What the task asks -> Each line from the one containing "ML-estimated band-gap energy: 2.6 eV" to the last line of the listing below must be reproduced exactly, and nothing more.

Extracted entries ->
Product: Na3SeBr
ML-estimated band-gap energy: 3.2 eV
Product: CsSn0.2Ge0.8Br3
ML-estimated band-gap energy: 2.6 eV
Product: Ir3Mo3Mn2N3
ML-estimated bulk modulus B: 368 GPa
Product: Co3As2F12
ML-estimated high-frequency permittivity: 2.49
Product: InAlS3
ML-estimated band-gap energy: 2.9 eV
Product: RuBaF6
ML-estimated thermal expansion coefficient α: 19.9 10⁻⁶ K⁻¹
Product: YPrS3 [Pna21, orthorhombic]
ML-estimated high-frequency permittivity: 7.3
Product: Co12O5
ML-estimated elastic stiffness c_11: 225 GPa
Product: W2LaCsO8
ML-estimated band-gap energy: 4.8 eV
Product: CaRbAs
ML-estimated band-gap energy: 1.6 eV
Product: Sb0.2Rh0.8P2.92
ML-estimated energy of formation: -0.62 eV/atom
Product: Mg0.68Ga1.32O3
ML-estimated band-gap energy: 5.5 eV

# Learned estimates of DFT results for real and hypothetical materials (not first-principles results)

We ran ML-DFT-HSE06 on Cl on Se's site in Cu2CdGeTe2Se2 (space group C2) (remark: further charges may be stable) and found that its transition level above valence band (0/-1) is 0.7 eV.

Answer to the exercise ->
ML-estimated band-gap energy: 2.6 eV
Product: Ir3Mo3Mn2N3
ML-estimated bulk modulus B: 368 GPa
Product: Co3As2F12
ML-estimated high-frequency permittivity: 2.49
Product: InAlS3
ML-estimated band-gap energy: 2.9 eV
Product: RuBaF6
ML-estimated thermal expansion coefficient α: 19.9 10⁻⁶ K⁻¹
Product: YPrS3 [Pna21, orthorhombic]
ML-estimated high-frequency permittivity: 7.3
Product: Co12O5
ML-estimated elastic stiffness c_11: 225 GPa
Product: W2LaCsO8
ML-estimated band-gap energy: 4.8 eV
Product: CaRbAs
ML-estimated band-gap energy: 1.6 eV
Product: Sb0.2Rh0.8P2.92
ML-estimated energy of formation: -0.62 eV/atom
Product: Mg0.68Ga1.32O3
ML-estimated band-gap energy: 5.5 eV

# Learned estimates of DFT results for real and hypothetical materials (not first-principles results)

We ran ML-DFT-HSE06 on Cl on Se's site in Cu2CdGeTe2Se2 (space group C2) (remark: further charges may be stable) and found that its transition level above valence band (0/-1) is 0.7 eV.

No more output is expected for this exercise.